Retype, exactly as they appear below, the lines between the line holding "0.453 | 0.78 | 1.13 |" and the line holding "0.529 | 1.04 | 1.04 |", both ends included.

_Collected data_
[Start of Attachment]
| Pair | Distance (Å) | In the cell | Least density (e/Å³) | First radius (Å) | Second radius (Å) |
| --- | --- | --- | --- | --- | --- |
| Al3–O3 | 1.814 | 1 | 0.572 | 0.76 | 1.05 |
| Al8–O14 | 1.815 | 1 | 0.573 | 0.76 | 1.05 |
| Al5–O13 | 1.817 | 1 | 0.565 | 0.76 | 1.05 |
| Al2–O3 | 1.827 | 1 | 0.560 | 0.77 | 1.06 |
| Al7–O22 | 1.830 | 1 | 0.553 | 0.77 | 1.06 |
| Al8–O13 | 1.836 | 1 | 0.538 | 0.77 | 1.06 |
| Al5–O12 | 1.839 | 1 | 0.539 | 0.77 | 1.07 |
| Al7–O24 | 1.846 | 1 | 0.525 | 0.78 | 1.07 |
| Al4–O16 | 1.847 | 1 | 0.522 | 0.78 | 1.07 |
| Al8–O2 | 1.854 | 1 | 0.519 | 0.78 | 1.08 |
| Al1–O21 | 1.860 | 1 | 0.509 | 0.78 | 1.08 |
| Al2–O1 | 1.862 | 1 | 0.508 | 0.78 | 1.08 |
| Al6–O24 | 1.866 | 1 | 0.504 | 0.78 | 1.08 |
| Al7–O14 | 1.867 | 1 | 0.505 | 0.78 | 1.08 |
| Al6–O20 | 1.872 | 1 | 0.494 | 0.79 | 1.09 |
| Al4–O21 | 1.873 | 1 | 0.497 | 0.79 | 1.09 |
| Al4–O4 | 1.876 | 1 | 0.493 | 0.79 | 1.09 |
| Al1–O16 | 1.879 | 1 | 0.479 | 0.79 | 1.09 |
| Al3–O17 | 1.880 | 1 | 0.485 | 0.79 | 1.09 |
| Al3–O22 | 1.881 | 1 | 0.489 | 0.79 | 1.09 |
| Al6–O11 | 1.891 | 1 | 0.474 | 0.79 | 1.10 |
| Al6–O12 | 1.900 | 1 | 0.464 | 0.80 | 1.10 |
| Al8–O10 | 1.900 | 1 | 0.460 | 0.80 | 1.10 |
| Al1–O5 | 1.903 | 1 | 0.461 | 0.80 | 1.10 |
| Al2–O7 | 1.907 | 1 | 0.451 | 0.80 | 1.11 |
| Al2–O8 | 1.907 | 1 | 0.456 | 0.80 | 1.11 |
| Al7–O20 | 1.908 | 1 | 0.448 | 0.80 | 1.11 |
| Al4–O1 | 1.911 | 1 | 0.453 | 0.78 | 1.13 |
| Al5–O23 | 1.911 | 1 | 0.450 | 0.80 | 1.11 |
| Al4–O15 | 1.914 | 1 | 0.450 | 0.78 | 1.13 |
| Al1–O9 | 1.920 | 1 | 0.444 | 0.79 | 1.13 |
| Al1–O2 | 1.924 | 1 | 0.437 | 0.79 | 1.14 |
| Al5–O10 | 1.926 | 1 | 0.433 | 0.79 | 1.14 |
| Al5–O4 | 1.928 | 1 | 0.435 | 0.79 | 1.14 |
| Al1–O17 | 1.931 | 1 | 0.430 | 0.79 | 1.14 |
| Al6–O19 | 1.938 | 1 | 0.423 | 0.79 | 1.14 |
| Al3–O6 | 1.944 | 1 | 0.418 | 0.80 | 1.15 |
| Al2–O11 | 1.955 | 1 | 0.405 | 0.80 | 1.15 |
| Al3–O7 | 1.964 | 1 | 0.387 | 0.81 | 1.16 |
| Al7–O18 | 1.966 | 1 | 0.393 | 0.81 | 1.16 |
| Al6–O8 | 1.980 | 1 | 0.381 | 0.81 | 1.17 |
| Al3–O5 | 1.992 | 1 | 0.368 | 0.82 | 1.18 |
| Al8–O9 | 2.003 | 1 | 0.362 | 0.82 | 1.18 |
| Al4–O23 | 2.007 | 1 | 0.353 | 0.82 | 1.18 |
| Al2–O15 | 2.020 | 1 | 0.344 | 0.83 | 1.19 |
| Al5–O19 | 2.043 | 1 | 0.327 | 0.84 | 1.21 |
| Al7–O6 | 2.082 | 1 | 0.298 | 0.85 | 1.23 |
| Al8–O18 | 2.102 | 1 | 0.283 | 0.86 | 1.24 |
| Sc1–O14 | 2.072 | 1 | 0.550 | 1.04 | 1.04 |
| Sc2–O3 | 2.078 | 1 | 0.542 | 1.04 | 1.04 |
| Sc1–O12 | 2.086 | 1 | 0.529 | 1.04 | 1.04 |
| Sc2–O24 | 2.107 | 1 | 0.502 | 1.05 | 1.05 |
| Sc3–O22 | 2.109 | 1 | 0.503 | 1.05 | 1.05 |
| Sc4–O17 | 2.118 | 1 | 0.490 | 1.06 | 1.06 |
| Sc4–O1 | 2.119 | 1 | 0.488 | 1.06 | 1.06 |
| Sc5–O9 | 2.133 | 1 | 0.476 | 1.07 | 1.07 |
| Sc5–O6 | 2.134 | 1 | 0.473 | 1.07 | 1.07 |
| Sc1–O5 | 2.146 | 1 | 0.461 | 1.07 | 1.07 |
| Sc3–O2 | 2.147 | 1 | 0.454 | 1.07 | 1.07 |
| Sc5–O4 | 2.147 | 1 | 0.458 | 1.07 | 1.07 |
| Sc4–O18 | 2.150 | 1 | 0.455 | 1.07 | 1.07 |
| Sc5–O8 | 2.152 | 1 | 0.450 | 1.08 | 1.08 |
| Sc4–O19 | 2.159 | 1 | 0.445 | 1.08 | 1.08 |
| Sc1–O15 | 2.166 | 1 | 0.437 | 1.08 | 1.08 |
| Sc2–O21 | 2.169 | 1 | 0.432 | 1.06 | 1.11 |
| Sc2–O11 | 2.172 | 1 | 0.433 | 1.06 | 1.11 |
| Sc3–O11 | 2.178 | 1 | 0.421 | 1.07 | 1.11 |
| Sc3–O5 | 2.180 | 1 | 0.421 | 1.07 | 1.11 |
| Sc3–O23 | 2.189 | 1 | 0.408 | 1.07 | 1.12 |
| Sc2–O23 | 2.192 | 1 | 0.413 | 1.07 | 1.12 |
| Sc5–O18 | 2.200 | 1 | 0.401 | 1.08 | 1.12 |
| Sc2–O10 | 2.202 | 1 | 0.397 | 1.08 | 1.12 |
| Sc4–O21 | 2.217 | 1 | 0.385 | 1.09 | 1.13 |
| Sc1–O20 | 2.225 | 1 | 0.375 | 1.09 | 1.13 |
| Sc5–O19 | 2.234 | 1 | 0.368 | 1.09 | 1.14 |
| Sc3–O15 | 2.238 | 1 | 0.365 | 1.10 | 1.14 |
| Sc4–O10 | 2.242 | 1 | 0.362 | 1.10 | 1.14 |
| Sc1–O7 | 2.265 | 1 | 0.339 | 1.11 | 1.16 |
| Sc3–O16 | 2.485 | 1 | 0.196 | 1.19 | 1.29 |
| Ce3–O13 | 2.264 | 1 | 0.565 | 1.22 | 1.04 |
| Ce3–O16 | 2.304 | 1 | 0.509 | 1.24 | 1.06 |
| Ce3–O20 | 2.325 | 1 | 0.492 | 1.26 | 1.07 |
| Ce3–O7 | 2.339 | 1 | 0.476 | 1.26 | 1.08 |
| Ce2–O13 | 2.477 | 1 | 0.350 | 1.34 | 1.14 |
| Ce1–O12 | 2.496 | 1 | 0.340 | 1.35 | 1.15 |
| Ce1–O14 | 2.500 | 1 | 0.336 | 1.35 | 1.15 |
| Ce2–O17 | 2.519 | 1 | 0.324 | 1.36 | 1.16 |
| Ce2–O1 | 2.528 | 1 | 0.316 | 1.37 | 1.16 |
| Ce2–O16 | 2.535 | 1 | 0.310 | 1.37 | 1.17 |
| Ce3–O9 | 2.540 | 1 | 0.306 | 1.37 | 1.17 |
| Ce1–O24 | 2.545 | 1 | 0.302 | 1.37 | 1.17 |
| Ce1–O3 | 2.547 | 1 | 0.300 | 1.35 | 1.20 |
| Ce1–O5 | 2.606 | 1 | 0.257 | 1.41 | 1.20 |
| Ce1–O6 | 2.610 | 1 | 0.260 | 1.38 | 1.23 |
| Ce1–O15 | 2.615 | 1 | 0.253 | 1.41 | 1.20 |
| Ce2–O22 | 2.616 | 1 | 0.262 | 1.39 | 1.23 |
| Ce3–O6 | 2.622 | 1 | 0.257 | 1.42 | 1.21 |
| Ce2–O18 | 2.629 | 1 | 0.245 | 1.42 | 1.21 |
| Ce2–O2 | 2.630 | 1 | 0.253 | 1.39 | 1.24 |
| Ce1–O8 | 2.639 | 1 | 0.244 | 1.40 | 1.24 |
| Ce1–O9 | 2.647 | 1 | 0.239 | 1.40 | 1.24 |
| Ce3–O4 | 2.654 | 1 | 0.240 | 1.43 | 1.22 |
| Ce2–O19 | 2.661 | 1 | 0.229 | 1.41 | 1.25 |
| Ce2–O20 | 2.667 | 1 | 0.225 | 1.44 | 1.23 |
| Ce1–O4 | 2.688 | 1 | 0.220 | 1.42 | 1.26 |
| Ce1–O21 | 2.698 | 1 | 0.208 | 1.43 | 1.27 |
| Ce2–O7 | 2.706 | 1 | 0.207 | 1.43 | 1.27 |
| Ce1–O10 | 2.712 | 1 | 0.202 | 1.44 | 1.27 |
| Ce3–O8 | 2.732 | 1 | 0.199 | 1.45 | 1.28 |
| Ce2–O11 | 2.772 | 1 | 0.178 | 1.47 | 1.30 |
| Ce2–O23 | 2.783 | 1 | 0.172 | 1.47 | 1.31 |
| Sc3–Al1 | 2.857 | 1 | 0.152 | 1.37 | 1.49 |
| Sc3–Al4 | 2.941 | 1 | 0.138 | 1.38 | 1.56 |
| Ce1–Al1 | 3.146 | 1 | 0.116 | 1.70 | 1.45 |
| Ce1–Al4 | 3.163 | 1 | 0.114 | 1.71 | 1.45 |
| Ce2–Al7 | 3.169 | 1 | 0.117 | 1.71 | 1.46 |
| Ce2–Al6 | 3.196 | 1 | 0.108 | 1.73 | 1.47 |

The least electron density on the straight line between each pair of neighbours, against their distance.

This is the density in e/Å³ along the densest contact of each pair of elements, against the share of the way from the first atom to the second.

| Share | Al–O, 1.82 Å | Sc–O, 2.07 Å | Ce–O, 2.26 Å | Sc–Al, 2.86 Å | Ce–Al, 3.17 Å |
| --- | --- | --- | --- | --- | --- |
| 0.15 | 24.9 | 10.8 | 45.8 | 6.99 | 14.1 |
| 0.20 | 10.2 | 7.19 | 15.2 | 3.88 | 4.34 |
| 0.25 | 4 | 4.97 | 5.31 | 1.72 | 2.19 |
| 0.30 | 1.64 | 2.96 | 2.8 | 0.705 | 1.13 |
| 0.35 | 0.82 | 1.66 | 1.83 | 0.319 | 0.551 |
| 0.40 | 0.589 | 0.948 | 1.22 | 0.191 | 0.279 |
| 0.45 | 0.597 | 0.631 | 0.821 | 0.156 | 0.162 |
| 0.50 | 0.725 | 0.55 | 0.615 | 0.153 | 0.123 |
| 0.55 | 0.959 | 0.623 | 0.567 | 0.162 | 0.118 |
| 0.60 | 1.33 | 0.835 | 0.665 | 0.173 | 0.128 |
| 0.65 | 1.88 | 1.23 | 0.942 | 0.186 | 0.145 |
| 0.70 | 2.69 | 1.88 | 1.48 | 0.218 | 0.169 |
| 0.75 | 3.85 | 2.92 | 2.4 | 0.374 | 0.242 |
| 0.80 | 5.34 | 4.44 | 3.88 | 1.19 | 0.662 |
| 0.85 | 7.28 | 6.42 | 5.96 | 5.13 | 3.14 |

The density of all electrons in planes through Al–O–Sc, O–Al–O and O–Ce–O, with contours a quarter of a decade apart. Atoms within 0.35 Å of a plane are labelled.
[End of Attachment]
[Start of Attachment]
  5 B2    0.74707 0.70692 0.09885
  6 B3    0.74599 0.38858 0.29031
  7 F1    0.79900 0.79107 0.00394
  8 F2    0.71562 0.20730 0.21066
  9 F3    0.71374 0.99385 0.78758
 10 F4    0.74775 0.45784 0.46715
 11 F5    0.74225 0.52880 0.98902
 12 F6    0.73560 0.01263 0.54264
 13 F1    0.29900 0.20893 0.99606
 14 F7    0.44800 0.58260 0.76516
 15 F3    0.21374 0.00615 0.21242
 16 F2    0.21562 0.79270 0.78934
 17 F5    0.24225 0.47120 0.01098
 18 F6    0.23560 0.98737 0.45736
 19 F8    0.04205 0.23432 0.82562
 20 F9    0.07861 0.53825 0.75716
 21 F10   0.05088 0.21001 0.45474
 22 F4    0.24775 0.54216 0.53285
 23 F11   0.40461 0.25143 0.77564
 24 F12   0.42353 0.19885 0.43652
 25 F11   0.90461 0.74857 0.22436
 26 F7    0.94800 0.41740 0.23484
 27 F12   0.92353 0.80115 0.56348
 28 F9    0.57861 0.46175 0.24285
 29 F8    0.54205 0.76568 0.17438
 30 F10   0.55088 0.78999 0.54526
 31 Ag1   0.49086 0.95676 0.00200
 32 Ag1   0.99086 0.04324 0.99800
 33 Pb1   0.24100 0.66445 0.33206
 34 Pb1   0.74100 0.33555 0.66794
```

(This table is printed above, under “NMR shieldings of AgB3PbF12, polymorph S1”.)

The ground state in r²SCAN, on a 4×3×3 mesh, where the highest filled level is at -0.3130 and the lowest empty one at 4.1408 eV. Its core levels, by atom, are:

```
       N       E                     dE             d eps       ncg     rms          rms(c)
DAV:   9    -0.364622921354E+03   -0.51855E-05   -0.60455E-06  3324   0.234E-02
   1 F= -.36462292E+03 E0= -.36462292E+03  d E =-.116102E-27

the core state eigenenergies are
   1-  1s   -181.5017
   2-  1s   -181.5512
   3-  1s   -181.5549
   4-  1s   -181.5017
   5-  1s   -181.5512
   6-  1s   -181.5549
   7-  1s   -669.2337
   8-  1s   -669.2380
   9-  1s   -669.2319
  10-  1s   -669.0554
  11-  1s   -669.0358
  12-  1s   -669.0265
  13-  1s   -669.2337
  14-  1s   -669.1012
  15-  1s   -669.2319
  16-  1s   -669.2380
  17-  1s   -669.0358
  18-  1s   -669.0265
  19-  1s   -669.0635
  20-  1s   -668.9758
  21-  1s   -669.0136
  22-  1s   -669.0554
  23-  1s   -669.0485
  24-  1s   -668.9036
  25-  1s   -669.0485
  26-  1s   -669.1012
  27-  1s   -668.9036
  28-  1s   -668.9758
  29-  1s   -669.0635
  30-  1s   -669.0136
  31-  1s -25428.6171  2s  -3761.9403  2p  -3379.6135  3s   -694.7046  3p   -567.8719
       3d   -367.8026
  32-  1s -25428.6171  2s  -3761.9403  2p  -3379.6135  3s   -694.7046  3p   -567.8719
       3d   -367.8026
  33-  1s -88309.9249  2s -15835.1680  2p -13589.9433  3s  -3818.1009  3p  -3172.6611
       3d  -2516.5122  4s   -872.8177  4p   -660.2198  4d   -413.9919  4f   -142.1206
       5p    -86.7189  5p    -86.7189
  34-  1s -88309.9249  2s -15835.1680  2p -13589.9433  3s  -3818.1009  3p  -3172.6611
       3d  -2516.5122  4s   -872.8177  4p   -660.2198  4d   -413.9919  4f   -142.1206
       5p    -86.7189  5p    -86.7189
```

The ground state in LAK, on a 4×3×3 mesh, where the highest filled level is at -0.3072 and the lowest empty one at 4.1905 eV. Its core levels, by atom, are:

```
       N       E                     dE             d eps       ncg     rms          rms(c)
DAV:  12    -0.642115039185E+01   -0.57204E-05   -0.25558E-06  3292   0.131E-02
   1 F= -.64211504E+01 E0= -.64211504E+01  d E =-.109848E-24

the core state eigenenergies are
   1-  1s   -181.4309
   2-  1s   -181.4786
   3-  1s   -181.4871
[End of Attachment]
_ANSWER SECTION_
| Al4–O1 | 1.911 | 1 | 0.453 | 0.78 | 1.13 |
| Al5–O23 | 1.911 | 1 | 0.450 | 0.80 | 1.11 |
| Al4–O15 | 1.914 | 1 | 0.450 | 0.78 | 1.13 |
| Al1–O9 | 1.920 | 1 | 0.444 | 0.79 | 1.13 |
| Al1–O2 | 1.924 | 1 | 0.437 | 0.79 | 1.14 |
| Al5–O10 | 1.926 | 1 | 0.433 | 0.79 | 1.14 |
| Al5–O4 | 1.928 | 1 | 0.435 | 0.79 | 1.14 |
| Al1–O17 | 1.931 | 1 | 0.430 | 0.79 | 1.14 |
| Al6–O19 | 1.938 | 1 | 0.423 | 0.79 | 1.14 |
| Al3–O6 | 1.944 | 1 | 0.418 | 0.80 | 1.15 |
| Al2–O11 | 1.955 | 1 | 0.405 | 0.80 | 1.15 |
| Al3–O7 | 1.964 | 1 | 0.387 | 0.81 | 1.16 |
| Al7–O18 | 1.966 | 1 | 0.393 | 0.81 | 1.16 |
| Al6–O8 | 1.980 | 1 | 0.381 | 0.81 | 1.17 |
| Al3–O5 | 1.992 | 1 | 0.368 | 0.82 | 1.18 |
| Al8–O9 | 2.003 | 1 | 0.362 | 0.82 | 1.18 |
| Al4–O23 | 2.007 | 1 | 0.353 | 0.82 | 1.18 |
| Al2–O15 | 2.020 | 1 | 0.344 | 0.83 | 1.19 |
| Al5–O19 | 2.043 | 1 | 0.327 | 0.84 | 1.21 |
| Al7–O6 | 2.082 | 1 | 0.298 | 0.85 | 1.23 |
| Al8–O18 | 2.102 | 1 | 0.283 | 0.86 | 1.24 |
| Sc1–O14 | 2.072 | 1 | 0.550 | 1.04 | 1.04 |
| Sc2–O3 | 2.078 | 1 | 0.542 | 1.04 | 1.04 |
| Sc1–O12 | 2.086 | 1 | 0.529 | 1.04 | 1.04 |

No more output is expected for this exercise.